# [Work instruction]
Return the whole listing, keeping every character the same.
-- Provided material follows --
First-principles data

crystal & space group & functional & result \\
\hline
SnBa$_4$P & P4/mmm & r²SCAN & electric field gradient V$_{zz}$ at P 0.17 ×10²¹ V/m²; η$_Q$(P) 0.00 \\
PbMnS$_2$O$_8$ & P4$_3$2$_1$2 & r2SCAN+U & electric field gradient V$_{zz}$ at S 0.69 ×10²¹ V/m²; η$_Q$(S) 0.66; magnitude of the S quadrupole coupling constant 1.15 MHz; highest zero-field quadrupole resonance frequency of the S nuclei 0.617 MHz \\
MgV$_4$Sb$_2$P$_6$O$_{24}$ & C2 & r2SCAN+U & electric field gradient V$_{zz}$ at Mg -1.56 ×10²¹ V/m²; η$_Q$(Mg) 0.62; magnitude of the Mg quadrupole coupling constant 7.50 MHz; highest zero-field quadrupole resonance frequency of the Mg nuclei 2.11 MHz; electric field gradient V$_{zz}$ at Sb -13.4 ×10²¹ V/m²; η$_Q$(Sb) 0.10 \\
Y$_4$Sb$_2$AsTe & P2/m & r2SCAN+rVV10 & electric field gradient V$_{zz}$ at As -1.18 ×10²¹ V/m²; η$_Q$(As) 0.48; magnitude of the As quadrupole coupling constant 8.88 MHz; highest zero-field quadrupole resonance frequency of the As nuclei 4.60 MHz; electric field gradient V$_{zz}$ at Te -2.94 ×10²¹ V/m²; η$_Q$(Te) 0.04 \\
| compound | symmetry | experiment | functional | lattice constant a [Å] | lattice constant c [Å] | density [g/cm³] | mean distance to the nearest neighbour [Å] | mean spacing of the layers [Å] |
|---|---|---|---|---|---|---|---|---|
| SiC | P-6m2 | SiC (hexagonal, P63mc): density = 3.21 g/cm³ (293 K) | r2SCAN+rVV10 | 3.079 | 6.828 | 2.376 | 1.778 | 3.414 |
-- Provided material concluded --
# [Written answer]
First-principles data

crystal & space group & functional & result \\
\hline
SnBa$_4$P & P4/mmm & r²SCAN & electric field gradient V$_{zz}$ at P 0.17 ×10²¹ V/m²; η$_Q$(P) 0.00 \\
PbMnS$_2$O$_8$ & P4$_3$2$_1$2 & r2SCAN+U & electric field gradient V$_{zz}$ at S 0.69 ×10²¹ V/m²; η$_Q$(S) 0.66; magnitude of the S quadrupole coupling constant 1.15 MHz; highest zero-field quadrupole resonance frequency of the S nuclei 0.617 MHz \\
MgV$_4$Sb$_2$P$_6$O$_{24}$ & C2 & r2SCAN+U & electric field gradient V$_{zz}$ at Mg -1.56 ×10²¹ V/m²; η$_Q$(Mg) 0.62; magnitude of the Mg quadrupole coupling constant 7.50 MHz; highest zero-field quadrupole resonance frequency of the Mg nuclei 2.11 MHz; electric field gradient V$_{zz}$ at Sb -13.4 ×10²¹ V/m²; η$_Q$(Sb) 0.10 \\
Y$_4$Sb$_2$AsTe & P2/m & r2SCAN+rVV10 & electric field gradient V$_{zz}$ at As -1.18 ×10²¹ V/m²; η$_Q$(As) 0.48; magnitude of the As quadrupole coupling constant 8.88 MHz; highest zero-field quadrupole resonance frequency of the As nuclei 4.60 MHz; electric field gradient V$_{zz}$ at Te -2.94 ×10²¹ V/m²; η$_Q$(Te) 0.04 \\
| compound | symmetry | experiment | functional | lattice constant a [Å] | lattice constant c [Å] | density [g/cm³] | mean distance to the nearest neighbour [Å] | mean spacing of the layers [Å] |
|---|---|---|---|---|---|---|---|---|
| SiC | P-6m2 | SiC (hexagonal, P63mc): density = 3.21 g/cm³ (293 K) | r2SCAN+rVV10 | 3.079 | 6.828 | 2.376 | 1.778 | 3.414 |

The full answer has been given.